### Assignment
Transcribe the data that follows precisely, omitting nothing.

### Given information
++++
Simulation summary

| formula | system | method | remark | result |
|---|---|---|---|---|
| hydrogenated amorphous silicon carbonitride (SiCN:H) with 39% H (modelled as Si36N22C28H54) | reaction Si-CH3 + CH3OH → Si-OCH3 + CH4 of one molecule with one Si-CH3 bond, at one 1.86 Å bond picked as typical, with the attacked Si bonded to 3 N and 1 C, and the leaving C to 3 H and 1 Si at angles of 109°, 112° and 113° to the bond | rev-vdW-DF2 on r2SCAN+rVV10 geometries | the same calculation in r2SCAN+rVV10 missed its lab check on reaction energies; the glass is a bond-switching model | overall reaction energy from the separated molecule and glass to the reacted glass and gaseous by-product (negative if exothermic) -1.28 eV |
++++
### Answer to the exercise
Simulation summary

| formula | system | method | remark | result |
|---|---|---|---|---|
| hydrogenated amorphous silicon carbonitride (SiCN:H) with 39% H (modelled as Si36N22C28H54) | reaction Si-CH3 + CH3OH → Si-OCH3 + CH4 of one molecule with one Si-CH3 bond, at one 1.86 Å bond picked as typical, with the attacked Si bonded to 3 N and 1 C, and the leaving C to 3 H and 1 Si at angles of 109°, 112° and 113° to the bond | rev-vdW-DF2 on r2SCAN+rVV10 geometries | the same calculation in r2SCAN+rVV10 missed its lab check on reaction energies; the glass is a bond-switching model | overall reaction energy from the separated molecule and glass to the reacted glass and gaseous by-product (negative if exothermic) -1.28 eV |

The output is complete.